• [Exercise directions] Count the lines in the entries below that mention the string "results", then write that number by itself.

Dataset entries:
+ + + + +

## monoclinic SrCaS4 [P2/c]
HSEsol results
electron effective mass: 0.58 electron masses

## tetragonal HfIrAg2 [P4/mmm]
PBEsol results
bulk modulus: 170 GPa

## orthorhombic Co2Sn3Pb [Fmm2]
LDA results
remark: without LO-TO splitting
highest zone-center phonon: 214 cm⁻¹

## rhombohedral InAl3P2Sb2 [R3m], biaxial ε_∥ = +0.5%, (0001) plane
HSE06 results
computed smallest direct gap: 1.153 eV
energy relative to the unstrained cell: 0.568 meV/atom
mean in-plane stress, positive in tension: 0.695 GPa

+ + + + +

• [Exercise solution] 4